| Action item |
Scan the following data for lines with "yield" and state how many there are, as a number only.

*** Begin section ***

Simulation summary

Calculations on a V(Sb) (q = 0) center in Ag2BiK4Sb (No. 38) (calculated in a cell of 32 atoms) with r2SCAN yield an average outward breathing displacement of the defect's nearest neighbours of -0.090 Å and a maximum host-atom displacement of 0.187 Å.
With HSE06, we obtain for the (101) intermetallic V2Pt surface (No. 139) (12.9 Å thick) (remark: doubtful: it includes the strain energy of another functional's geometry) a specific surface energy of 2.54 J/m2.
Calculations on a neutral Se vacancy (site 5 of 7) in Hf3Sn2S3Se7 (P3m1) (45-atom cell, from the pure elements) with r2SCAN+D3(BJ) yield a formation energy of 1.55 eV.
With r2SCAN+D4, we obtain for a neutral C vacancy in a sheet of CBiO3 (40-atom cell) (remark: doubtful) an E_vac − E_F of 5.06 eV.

*** End section ***

| Answer space |
2